*WORK ORDER*
Which lines in the records below contain the word "studied"? Copy each one.

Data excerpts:

%%

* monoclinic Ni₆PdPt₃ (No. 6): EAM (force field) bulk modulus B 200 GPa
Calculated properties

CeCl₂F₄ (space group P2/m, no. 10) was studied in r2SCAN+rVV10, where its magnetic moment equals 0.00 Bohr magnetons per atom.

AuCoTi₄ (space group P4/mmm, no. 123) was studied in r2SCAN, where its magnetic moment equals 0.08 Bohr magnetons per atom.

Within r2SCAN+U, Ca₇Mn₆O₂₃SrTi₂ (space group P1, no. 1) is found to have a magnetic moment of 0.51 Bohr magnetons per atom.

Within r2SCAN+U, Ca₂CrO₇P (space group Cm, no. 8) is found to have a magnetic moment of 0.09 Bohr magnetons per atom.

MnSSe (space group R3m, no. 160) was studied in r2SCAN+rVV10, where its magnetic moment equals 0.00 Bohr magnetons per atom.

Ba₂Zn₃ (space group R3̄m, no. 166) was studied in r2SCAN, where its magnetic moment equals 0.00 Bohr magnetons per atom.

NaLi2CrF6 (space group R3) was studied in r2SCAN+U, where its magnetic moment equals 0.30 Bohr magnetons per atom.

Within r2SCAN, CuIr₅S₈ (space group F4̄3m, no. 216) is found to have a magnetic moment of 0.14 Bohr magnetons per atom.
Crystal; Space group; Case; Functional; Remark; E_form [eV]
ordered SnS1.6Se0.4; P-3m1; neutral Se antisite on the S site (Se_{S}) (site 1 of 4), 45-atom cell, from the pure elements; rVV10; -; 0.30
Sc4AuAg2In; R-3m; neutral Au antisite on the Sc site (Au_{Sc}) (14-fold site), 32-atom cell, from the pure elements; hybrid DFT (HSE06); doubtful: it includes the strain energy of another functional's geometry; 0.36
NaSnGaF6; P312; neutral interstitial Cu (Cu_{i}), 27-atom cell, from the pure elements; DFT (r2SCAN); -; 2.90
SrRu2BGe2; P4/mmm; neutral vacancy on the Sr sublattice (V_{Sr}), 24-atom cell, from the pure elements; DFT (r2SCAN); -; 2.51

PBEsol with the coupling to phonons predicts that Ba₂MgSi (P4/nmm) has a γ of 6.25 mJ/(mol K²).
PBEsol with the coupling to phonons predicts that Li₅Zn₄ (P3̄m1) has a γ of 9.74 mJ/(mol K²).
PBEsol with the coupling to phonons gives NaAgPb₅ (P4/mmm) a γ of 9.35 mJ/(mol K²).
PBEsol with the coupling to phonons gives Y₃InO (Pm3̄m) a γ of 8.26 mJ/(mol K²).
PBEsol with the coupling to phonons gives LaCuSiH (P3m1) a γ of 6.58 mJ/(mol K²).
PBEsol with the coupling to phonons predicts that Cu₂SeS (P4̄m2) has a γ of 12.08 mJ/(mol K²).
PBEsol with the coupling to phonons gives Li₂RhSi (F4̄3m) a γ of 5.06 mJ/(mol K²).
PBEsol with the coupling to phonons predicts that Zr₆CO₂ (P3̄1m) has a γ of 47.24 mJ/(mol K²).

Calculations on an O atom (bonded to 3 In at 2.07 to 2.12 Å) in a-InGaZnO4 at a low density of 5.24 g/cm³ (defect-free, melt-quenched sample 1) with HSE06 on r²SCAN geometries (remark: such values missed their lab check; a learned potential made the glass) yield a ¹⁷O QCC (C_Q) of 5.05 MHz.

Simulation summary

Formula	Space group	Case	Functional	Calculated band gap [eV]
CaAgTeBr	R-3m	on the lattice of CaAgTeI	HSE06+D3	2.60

%%
%%

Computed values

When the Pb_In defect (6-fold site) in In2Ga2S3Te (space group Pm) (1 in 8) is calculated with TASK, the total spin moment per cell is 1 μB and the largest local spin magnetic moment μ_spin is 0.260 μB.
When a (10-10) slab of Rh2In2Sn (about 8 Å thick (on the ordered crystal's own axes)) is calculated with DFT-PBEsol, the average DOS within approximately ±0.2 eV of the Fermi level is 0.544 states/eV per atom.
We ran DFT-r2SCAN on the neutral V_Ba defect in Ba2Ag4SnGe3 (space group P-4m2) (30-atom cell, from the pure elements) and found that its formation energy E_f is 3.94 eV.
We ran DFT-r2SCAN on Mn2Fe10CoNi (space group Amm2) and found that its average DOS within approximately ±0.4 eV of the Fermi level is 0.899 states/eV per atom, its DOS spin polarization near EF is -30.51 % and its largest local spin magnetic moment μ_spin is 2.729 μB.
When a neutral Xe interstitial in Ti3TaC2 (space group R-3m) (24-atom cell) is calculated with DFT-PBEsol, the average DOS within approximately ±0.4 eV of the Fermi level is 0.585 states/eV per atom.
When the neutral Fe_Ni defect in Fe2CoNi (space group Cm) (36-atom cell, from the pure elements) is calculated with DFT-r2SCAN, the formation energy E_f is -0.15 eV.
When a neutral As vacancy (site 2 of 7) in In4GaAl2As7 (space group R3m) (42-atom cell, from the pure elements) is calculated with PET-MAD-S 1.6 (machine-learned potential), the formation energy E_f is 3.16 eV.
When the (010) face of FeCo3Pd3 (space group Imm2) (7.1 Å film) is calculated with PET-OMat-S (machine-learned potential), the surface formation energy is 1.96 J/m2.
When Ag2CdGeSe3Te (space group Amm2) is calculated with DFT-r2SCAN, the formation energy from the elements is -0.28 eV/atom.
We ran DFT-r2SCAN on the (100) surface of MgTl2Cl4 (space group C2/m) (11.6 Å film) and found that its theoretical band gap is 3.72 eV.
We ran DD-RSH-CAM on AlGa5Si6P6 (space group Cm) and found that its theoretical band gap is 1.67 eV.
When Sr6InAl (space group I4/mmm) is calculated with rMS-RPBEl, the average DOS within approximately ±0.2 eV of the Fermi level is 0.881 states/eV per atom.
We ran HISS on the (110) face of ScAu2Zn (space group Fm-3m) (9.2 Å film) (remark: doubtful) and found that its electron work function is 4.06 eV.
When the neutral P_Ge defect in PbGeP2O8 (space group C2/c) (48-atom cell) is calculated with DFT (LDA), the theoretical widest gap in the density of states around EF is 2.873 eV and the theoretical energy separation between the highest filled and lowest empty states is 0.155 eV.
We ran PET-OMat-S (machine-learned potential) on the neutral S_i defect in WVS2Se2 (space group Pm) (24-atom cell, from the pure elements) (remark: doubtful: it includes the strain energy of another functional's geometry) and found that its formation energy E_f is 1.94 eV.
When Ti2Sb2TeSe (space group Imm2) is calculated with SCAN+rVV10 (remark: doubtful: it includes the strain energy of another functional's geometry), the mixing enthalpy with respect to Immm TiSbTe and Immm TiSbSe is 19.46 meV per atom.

%%

*RESPONSE BELOW*
CeCl₂F₄ (space group P2/m, no. 10) was studied in r2SCAN+rVV10, where its magnetic moment equals 0.00 Bohr magnetons per atom.
AuCoTi₄ (space group P4/mmm, no. 123) was studied in r2SCAN, where its magnetic moment equals 0.08 Bohr magnetons per atom.
MnSSe (space group R3m, no. 160) was studied in r2SCAN+rVV10, where its magnetic moment equals 0.00 Bohr magnetons per atom.
Ba₂Zn₃ (space group R3̄m, no. 166) was studied in r2SCAN, where its magnetic moment equals 0.00 Bohr magnetons per atom.
NaLi2CrF6 (space group R3) was studied in r2SCAN+U, where its magnetic moment equals 0.30 Bohr magnetons per atom.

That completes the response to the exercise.